Assignment:
Your task is to give the data again, exactly, with every line intact.

[Records — start]

Hf 10.639 -2.788 4.089
Hf 5.588 2.385 4.133
O 7.276 -1.696 4.407
O 7.311 3.474 4.415
O 9.079 -3.874 5.043
O 4.01 1.255 5.107
O 9.125 1.276 5.095
O 4.516 -1.256 5.342
O 6.316 1.726 6.02
Hf 8.018 -2.336 6.265
Hf 8.016 2.792 6.292
Hf 5.146 0.222 6.76
O 6.859 -0.851 7.032

I in place of one Hf atom (Hf47IO96, charge -1), loosely relaxed in r2SCAN:
144
Lattice="-4.2497 10.3618 -5.2184 -4.2497 -10.3618 -5.2184 -6.8444 0 10.4574" pbc="T T T"
O -8.844 -1.507 -7.646
O -6.858 -4.325 -7.031
Hf -10.199 -0.2 -6.782
O -6.797 0.886 -6.826
Hf -8.048 -2.825 -6.305
Hf -8.034 2.323 -6.328
O -6.308 -1.76 -6.033
O -6.312 3.479 -6.017
O -4.525 -9.058 -5.436
O -4.48 -3.923 -5.345
O -9.599 1.23 -5.271
O -4.459 1.26 -5.303
O -4.476 6.387 -5.343
O -9.099 -1.264 -5.075
O -7.286 -3.477 -4.392
O -7.319 6.879 -4.416
O -7.317 1.762 -4.349
Hf -5.538 -7.594 -4.093
Hf -10.672 -2.359 -4.139
Hf -5.577 -2.383 -4.137
Hf -5.588 2.807 -4.131
Hf -5.618 7.958 -4.086
Hf -8.45 -4.982 -3.691
Hf -3.341 -4.964 -3.702
Hf -8.463 0.22 -3.688
Hf -3.363 0.221 -3.698
Hf -8.475 5.378 -3.694
Hf -3.349 5.378 -3.706
O -6.736 -6.076 -3.407
O -11.866 -0.878 -3.387
O -6.738 -0.865 -3.423
O -6.753 4.311 -3.406
O -10.019 -3.854 -2.726
O -4.918 -3.847 -2.734
O -10.032 1.327 -2.69
O -4.929 1.324 -2.722
O -4.931 6.42 -2.748
O -5.105 -8.905 -2.579
O -4.379 -6.478 -2.507
O -9.552 -1.339 -2.481
O -4.439 -1.337 -2.495
O -9.546 3.835 -2.482
O -4.433 3.821 -2.497
O -7.714 -4.333 -1.798
O -2.6 -4.297 -1.811
O -7.73 0.845 -1.774
O -12.787 0.948 -1.827
O -2.614 0.874 -1.824
O -7.722 6.047 -1.795
Hf -5.984 -5.424 -1.528
Hf -11.121 -0.221 -1.517
Hf -5.999 -0.219 -1.524
Hf -6.002 4.954 -1.528
Hf -8.876 -2.816 -1.1
Hf -3.802 -2.816 -1.092
Hf -8.897 2.355 -1.073
Hf -3.774 2.375 -1.077
Hf -8.872 7.569 -1.078
O -7.175 -6.911 -0.798
O -12.292 -1.738 -0.789
O -7.172 -1.737 -0.815
O -2.138 -1.702 -0.804
O -7.182 3.439 -0.807
O -2.069 3.461 -0.805
O -7.186 8.659 -0.78
O -10.452 -3.934 -0.118
O -5.37 -3.937 -0.12
O -10.494 1.255 -0.079
O -5.355 1.253 -0.117
O -10.454 6.445 -0.108
O -5.354 6.426 -0.116
O -9.972 -6.437 0.121
O -4.875 -6.441 0.117
O -9.967 -1.266 0.118
O -4.885 -1.259 0.117
O -9.951 3.939 0.128
O -4.87 3.918 0.114
O -8.143 -8.646 0.8
O -13.261 -3.454 0.823
O -8.155 -3.463 0.805
O -8.17 1.717 0.823
O -3.043 1.719 0.806
O -8.142 6.904 0.817
O -13.325 1.991 0.948
I -14.047 0.122 0.959
Hf -6.417 -7.575 1.086
Hf -11.483 -2.447 1.073
Hf -6.433 -2.378 1.087
Hf -6.438 2.792 1.082
Hf -11.488 2.862 1.125
Hf -9.3 -4.978 1.529
Hf -4.216 0.217 1.527
Hf -9.306 5.41 1.533
Hf -9.345 0.201 1.552
O -7.598 -6.06 1.814
O -12.575 -0.862 1.846
O -7.614 -0.874 1.803
O -2.534 -0.877 1.795
O -7.597 4.308 1.804
O -12.661 4.395 1.797
O -10.88 -3.876 2.498
O -5.781 -3.854 2.491
O -10.9 1.35 2.526
O -5.803 1.329 2.487
O -10.869 6.529 2.503
O -10.397 -6.51 2.729
O -10.386 -1.359 2.741
O -5.31 -1.347 2.726
O -5.291 3.83 2.724
O -10.39 3.856 2.744
O -10.404 9.038 2.733
O -8.571 -4.307 3.418
O -3.509 0.832 3.422
O -8.588 0.858 3.43
O -8.563 6.031 3.425
Hf -11.999 -5.406 3.719
Hf -6.848 -5.385 3.699
Hf -6.861 -0.219 3.696
Hf -6.846 4.944 3.689
Hf -11.993 4.957 3.719
Hf -12.01 -0.193 3.78
Hf -9.747 -7.922 4.1
Hf -9.756 -2.808 4.145
Hf -4.627 2.352 4.129
Hf -9.765 7.519 4.127
Hf -9.755 2.37 4.157
O -8.016 -6.878 4.428
O -8.035 -1.722 4.421
O -8.03 3.449 4.412
O -6.207 1.254 5.097
O -10.842 -6.423 5.332
O -5.728 -1.252 5.341
O -10.983 8.926 5.268
O -10.849 -1.255 5.363
O -10.826 3.899 5.355
O -9.013 -3.443 6.035
O -8.995 1.706 6.034
Hf -7.288 -2.375 6.305
Hf -7.292 2.799 6.302
Hf -5.072 0.226 6.749
O -8.48 -0.876 7.03
O -8.461 4.3 7.036
O -6.628 1.34 7.694
Hf -7.777 -0.248 8.899

I in place of one Hf atom (Hf23IO48, charge +3), loosely relaxed in HSE06:
72
Lattice="5.9795 -5.1809 -5.2321 5.9795 5.1809 -5.2321 3.3849 0 10.4436" pbc="T T T"
O 8.539 0.897 -7.078
Hf 10.095 -0.31 -6.688
Hf 7.37 2.343 -6.365
O 8.941 -1.766 -5.908
O 10.847 1.271 -5.443
O 11.285 -1.292 -5.117
O 6.193 -1.169 -5.146
O 6.26 4.273 -4.89
O 8.078 1.69 -4.465
O 7.842 -3.726 -4.374
Hf 9.792 2.733 -4.195
Hf 9.801 -2.391 -4.098
Hf 12.011 0.208 -3.754
Hf 6.882 0.223 -3.7
O 8.546 -0.96 -3.394
O 5.469 -3.987 -2.943
O 10.415 1.291 -2.805
O 5.335 1.39 -2.713
O 5.742 -1.368 -2.515
O 10.91 -1.359 -2.536
O 5.95 3.956 -2.455
O 7.614 -4.361 -1.852
O 12.703 0.909 -1.906
O 2.501 0.92 -1.822
O 7.646 0.865 -1.835
Hf 9.359 -0.218 -1.556
Hf 14.412 -0.112 -1.57
Hf 4.186 -0.199 -1.541
Hf 6.441 -2.698 -1.055
Hf 6.509 2.315 -1.03
O 8.165 -1.715 -0.81
O 8.166 3.486 -0.77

[Records — finish]

Result of this task:
Hf 10.639 -2.788 4.089
Hf 5.588 2.385 4.133
O 7.276 -1.696 4.407
O 7.311 3.474 4.415
O 9.079 -3.874 5.043
O 4.01 1.255 5.107
O 9.125 1.276 5.095
O 4.516 -1.256 5.342
O 6.316 1.726 6.02
Hf 8.018 -2.336 6.265
Hf 8.016 2.792 6.292
Hf 5.146 0.222 6.76
O 6.859 -0.851 7.032

I in place of one Hf atom (Hf47IO96, charge -1), loosely relaxed in r2SCAN:
144
Lattice="-4.2497 10.3618 -5.2184 -4.2497 -10.3618 -5.2184 -6.8444 0 10.4574" pbc="T T T"
O -8.844 -1.507 -7.646
O -6.858 -4.325 -7.031
Hf -10.199 -0.2 -6.782
O -6.797 0.886 -6.826
Hf -8.048 -2.825 -6.305
Hf -8.034 2.323 -6.328
O -6.308 -1.76 -6.033
O -6.312 3.479 -6.017
O -4.525 -9.058 -5.436
O -4.48 -3.923 -5.345
O -9.599 1.23 -5.271
O -4.459 1.26 -5.303
O -4.476 6.387 -5.343
O -9.099 -1.264 -5.075
O -7.286 -3.477 -4.392
O -7.319 6.879 -4.416
O -7.317 1.762 -4.349
Hf -5.538 -7.594 -4.093
Hf -10.672 -2.359 -4.139
Hf -5.577 -2.383 -4.137
Hf -5.588 2.807 -4.131
Hf -5.618 7.958 -4.086
Hf -8.45 -4.982 -3.691
Hf -3.341 -4.964 -3.702
Hf -8.463 0.22 -3.688
Hf -3.363 0.221 -3.698
Hf -8.475 5.378 -3.694
Hf -3.349 5.378 -3.706
O -6.736 -6.076 -3.407
O -11.866 -0.878 -3.387
O -6.738 -0.865 -3.423
O -6.753 4.311 -3.406
O -10.019 -3.854 -2.726
O -4.918 -3.847 -2.734
O -10.032 1.327 -2.69
O -4.929 1.324 -2.722
O -4.931 6.42 -2.748
O -5.105 -8.905 -2.579
O -4.379 -6.478 -2.507
O -9.552 -1.339 -2.481
O -4.439 -1.337 -2.495
O -9.546 3.835 -2.482
O -4.433 3.821 -2.497
O -7.714 -4.333 -1.798
O -2.6 -4.297 -1.811
O -7.73 0.845 -1.774
O -12.787 0.948 -1.827
O -2.614 0.874 -1.824
O -7.722 6.047 -1.795
Hf -5.984 -5.424 -1.528
Hf -11.121 -0.221 -1.517
Hf -5.999 -0.219 -1.524
Hf -6.002 4.954 -1.528
Hf -8.876 -2.816 -1.1
Hf -3.802 -2.816 -1.092
Hf -8.897 2.355 -1.073
Hf -3.774 2.375 -1.077
Hf -8.872 7.569 -1.078
O -7.175 -6.911 -0.798
O -12.292 -1.738 -0.789
O -7.172 -1.737 -0.815
O -2.138 -1.702 -0.804
O -7.182 3.439 -0.807
O -2.069 3.461 -0.805
O -7.186 8.659 -0.78
O -10.452 -3.934 -0.118
O -5.37 -3.937 -0.12
O -10.494 1.255 -0.079
O -5.355 1.253 -0.117
O -10.454 6.445 -0.108
O -5.354 6.426 -0.116
O -9.972 -6.437 0.121
O -4.875 -6.441 0.117
O -9.967 -1.266 0.118
O -4.885 -1.259 0.117
O -9.951 3.939 0.128
O -4.87 3.918 0.114
O -8.143 -8.646 0.8
O -13.261 -3.454 0.823
O -8.155 -3.463 0.805
O -8.17 1.717 0.823
O -3.043 1.719 0.806
O -8.142 6.904 0.817
O -13.325 1.991 0.948
I -14.047 0.122 0.959
Hf -6.417 -7.575 1.086
Hf -11.483 -2.447 1.073
Hf -6.433 -2.378 1.087
Hf -6.438 2.792 1.082
Hf -11.488 2.862 1.125
Hf -9.3 -4.978 1.529
Hf -4.216 0.217 1.527
Hf -9.306 5.41 1.533
Hf -9.345 0.201 1.552
O -7.598 -6.06 1.814
O -12.575 -0.862 1.846
O -7.614 -0.874 1.803
O -2.534 -0.877 1.795
O -7.597 4.308 1.804
O -12.661 4.395 1.797
O -10.88 -3.876 2.498
O -5.781 -3.854 2.491
O -10.9 1.35 2.526
O -5.803 1.329 2.487
O -10.869 6.529 2.503
O -10.397 -6.51 2.729
O -10.386 -1.359 2.741
O -5.31 -1.347 2.726
O -5.291 3.83 2.724
O -10.39 3.856 2.744
O -10.404 9.038 2.733
O -8.571 -4.307 3.418
O -3.509 0.832 3.422
O -8.588 0.858 3.43
O -8.563 6.031 3.425
Hf -11.999 -5.406 3.719
Hf -6.848 -5.385 3.699
Hf -6.861 -0.219 3.696
Hf -6.846 4.944 3.689
Hf -11.993 4.957 3.719
Hf -12.01 -0.193 3.78
Hf -9.747 -7.922 4.1
Hf -9.756 -2.808 4.145
Hf -4.627 2.352 4.129
Hf -9.765 7.519 4.127
Hf -9.755 2.37 4.157
O -8.016 -6.878 4.428
O -8.035 -1.722 4.421
O -8.03 3.449 4.412
O -6.207 1.254 5.097
O -10.842 -6.423 5.332
O -5.728 -1.252 5.341
O -10.983 8.926 5.268
O -10.849 -1.255 5.363
O -10.826 3.899 5.355
O -9.013 -3.443 6.035
O -8.995 1.706 6.034
Hf -7.288 -2.375 6.305
Hf -7.292 2.799 6.302
Hf -5.072 0.226 6.749
O -8.48 -0.876 7.03
O -8.461 4.3 7.036
O -6.628 1.34 7.694
Hf -7.777 -0.248 8.899

I in place of one Hf atom (Hf23IO48, charge +3), loosely relaxed in HSE06:
72
Lattice="5.9795 -5.1809 -5.2321 5.9795 5.1809 -5.2321 3.3849 0 10.4436" pbc="T T T"
O 8.539 0.897 -7.078
Hf 10.095 -0.31 -6.688
Hf 7.37 2.343 -6.365
O 8.941 -1.766 -5.908
O 10.847 1.271 -5.443
O 11.285 -1.292 -5.117
O 6.193 -1.169 -5.146
O 6.26 4.273 -4.89
O 8.078 1.69 -4.465
O 7.842 -3.726 -4.374
Hf 9.792 2.733 -4.195
Hf 9.801 -2.391 -4.098
Hf 12.011 0.208 -3.754
Hf 6.882 0.223 -3.7
O 8.546 -0.96 -3.394
O 5.469 -3.987 -2.943
O 10.415 1.291 -2.805
O 5.335 1.39 -2.713
O 5.742 -1.368 -2.515
O 10.91 -1.359 -2.536
O 5.95 3.956 -2.455
O 7.614 -4.361 -1.852
O 12.703 0.909 -1.906
O 2.501 0.92 -1.822
O 7.646 0.865 -1.835
Hf 9.359 -0.218 -1.556
Hf 14.412 -0.112 -1.57
Hf 4.186 -0.199 -1.541
Hf 6.441 -2.698 -1.055
Hf 6.509 2.315 -1.03
O 8.165 -1.715 -0.81
O 8.166 3.486 -0.77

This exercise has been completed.